Task to carry out = From the entries that follow, reproduce exactly and only the lines from the line with "ZrVP (P4/nmm, #129)" to the line with "clean monoclinic ZrO2(-111)", endpoints included.

Exercise data =
Simulation summary

CuTa4P [P4/mcc] was studied in r2SCAN, where its colour CIELAB (L*) equals 80, its colour CIELAB (a*) equals -4, its colour CIELAB (b*) equals 2 and its colour CIELAB (C*) equals 4.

Task: estimate the r²SCAN result for Al2O3 in R-3c (corundum-type structure, in shear on (01-12) along [0-111], other stresses relaxed).
Answer: length of the most stretched Al–O bond at 17.5% shear strain 2.147 Å, length of the most stretched Al–O bond at 18.4% shear strain 2.194 Å, length of the most stretched Al–O bond at 18.8% shear strain 2.235 Å, length of the most stretched Al–O bond at 19.2% shear strain 2.595 Å and length of the most stretched Al–O bond at 21% shear strain 2.827 Å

Computed values

TiW (Fd-3m, #227) by r2SCAN -> absorption of a small sphere in water (400 to 700 nm) 13 μm²/μm³, absorption of a small sphere in water (700 to 1350 nm) 6.0 μm²/μm³
ZrVP (P4/nmm, #129) by r2SCAN -> absorption of a small sphere in water (400 to 700 nm) 13 μm²/μm³, absorption of a small sphere in water (700 to 1350 nm) 4.7 μm²/μm³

formula & case & method & shortest bond length Zr-O [Å] & longest bond length Zr-O [Å] & bond length Zr-N (to the adsorbate) [Å] \\
\hline
clean monoclinic ZrO2(-111) surface & surface Zr atom (bonded to 6 O, and to N of the adsorbate; 0.9 Å below the adsorbate-free surface's top heavy atom; one of 2 alike) beside intact adsorbed Hf(NMe2)4, areal coverage of 0.75 per square nanometer & r2SCAN+rVV10 & 2.07 & 2.39 & 2.31 \\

We ran BEEF-vdW on Ni1 Ru2 Ti1 in P4/mmm (remark: without LO-TO splitting) and found that its highest Γ-point phonon frequency is 245 cm^-1.

We ran SevenNet-0 (machine-learned potential) on Bi2 Ni1 O9 Sr3 in P-3m1 (remark: without LO-TO splitting) and found that its highest Γ-point phonon frequency is 646 cm^-1.

We ran SevenNet-l3i5 (machine-learned potential) on In2 La2 O1 Y2 in I4/mmm (remark: without LO-TO splitting) and found that its highest Γ-point phonon frequency is 222 cm^-1.

We ran PET-MAD-S 1.6 (machine-learned potential) on Ag1 Ba2 F2 Li1 Te2 in P-4m2 (remark: without LO-TO splitting) and found that its highest Γ-point phonon frequency is 311 cm^-1.

When Cd1 Mg2 S2 Se1 in R3m is calculated with PET-OMAD-S (machine-learned potential) (remark: without LO-TO splitting), the highest Γ-point phonon frequency is 330 cm^-1.

When Ni1 Ru2 in Pnma is calculated with MACE-MPA-0 (machine-learned potential) (remark: without LO-TO splitting), the highest Γ-point phonon frequency is 187 cm^-1.

When Ti3Ag3Ir2 in R-3m is calculated with SevenNet-l3i5 (machine-learned potential) (remark: without LO-TO splitting), the highest Γ-point phonon frequency is 210 cm^-1.

We ran MACE-MPA-0 (machine-learned potential) on LaAg4Al2 in I4/mmm (remark: without LO-TO splitting) and found that its highest Γ-point phonon frequency is 316 cm^-1.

Ni₅Ge (space group C2/m, no. 12), (100) facet, 7.4 Å slab | PET-OMat-S (machine-learned potential) | surface energy: 2.22 J/m2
Simulation summary

crystal	symmetry	case	method	result
anti-bixbyite magnesium phosphide	-	lithium at the magnesium position (Li_Mg)	r²SCAN, against HSE06's band edges	defect's acceptor level, above the valence-band top 0.42 eV; defect's deepest level, from the nearer band edge 0.42 eV
LaNiSn2	Cmcm	(131) surface	RPBE	adsorption energy of C by RPBE 3.44 eV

First-principles data

r2SCAN meta-GGA gives HfZn2In (#123) an ε2 at 0.5 eV excluding the intraband (Drude) term of 17, an ε2 at 0.75 eV excluding the intraband (Drude) term of 18, an ε2 at 1 eV excluding the intraband (Drude) term of 18, an ε2 at 1.25 eV excluding the intraband (Drude) term of 19, an ε2 at 1.5 eV excluding the intraband (Drude) term of 17 and an ε2 at 2 eV excluding the intraband (Drude) term of 23.
r2SCAN meta-GGA predicts that Mg3Ni6Si5 (#59) has an ε2 at 3 eV excluding the intraband (Drude) term of 12 and an ε2 at 5 eV excluding the intraband (Drude) term of 7.5.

{"compound": "CaPbCuO3", "space_group": "Imm2", "system": "at 2.5 GPa", "method": "PBEsol", "density of states within about 0.2 eV of the Fermi level [states/eV per atom]": 0.145}
{"compound": "zinc tin nitride", "space_group": "No. 160", "method": "PET-OMAD-S (machine-learned potential)", "lowest optical phonon at the zone centre (negative if imaginary) [cm⁻¹]": 88.77}
{"compound": "Ga2SeS", "space_group": "P63mc", "method": "PBE+D3(BJ)", "volume [Å³/atom]": 23.0}
{"compound": "SbI₄", "space_group": "No. 74", "method": "PET-MAD-S 1.6 (machine-learned potential)", "remark": "doubtful: it includes the strain energy of another functional's geometry", "energy of formation [eV/atom]": -0.34}
{"compound": "GeMgO₂", "space_group": "No. 11", "system": "lattice parameters set to SnMgO₂ values", "method": "PBEsol", "mean electron mass [m_e]": 0.51}
{"compound": "GeSi7", "space_group": "Amm2", "system": "+0.5% biaxial strain in the (100) plane", "method": "GFN1-xTB (tight binding)", "volume [Å³/atom]": 22.4}
{"compound": "Hf2Sn2PtTe10", "space_group": "P3m1", "method": "rev-vdW-DF2", "energy of formation [eV/atom]": -0.42}
{"compound": "MgZnO₂", "space_group": "No. 160", "system": "(0001) biaxial strain, ε = +1.2%", "method": "PBEsol", "remark": "without LO-TO splitting", "top optical phonon [cm-1]": 530}
{"compound": "KInSe2", "space_group": "I-42d", "method": "PBEsol+D3(BJ)", "mean electron mass [m_e]": 0.27}
{"compound": "PdMnO₃", "space_group": "No. 51", "method": "r2SCAN", "calculated gap between filled and empty bands at the mesh's k-points, which can be wider than the band gap (0 if under 0.1 eV) [eV]": 0.10}
{"compound": "InAlO₃", "space_group": "No. 161", "system": "uniaxial [11̄00] strain of +0.75%", "method": "HSE06@PBE", "calculated band gap [eV]": 4.00}
{"compound": "CoNiCu₂", "space_group": "No. 25", "system": "uniaxial [001] strain of +1%", "method": "PBE", "net moment [μB/atom]": 0.50}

Result =
ZrVP (P4/nmm, #129) by r2SCAN -> absorption of a small sphere in water (400 to 700 nm) 13 μm²/μm³, absorption of a small sphere in water (700 to 1350 nm) 4.7 μm²/μm³

formula & case & method & shortest bond length Zr-O [Å] & longest bond length Zr-O [Å] & bond length Zr-N (to the adsorbate) [Å] \\
\hline
clean monoclinic ZrO2(-111) surface & surface Zr atom (bonded to 6 O, and to N of the adsorbate; 0.9 Å below the adsorbate-free surface's top heavy atom; one of 2 alike) beside intact adsorbed Hf(NMe2)4, areal coverage of 0.75 per square nanometer & r2SCAN+rVV10 & 2.07 & 2.39 & 2.31 \\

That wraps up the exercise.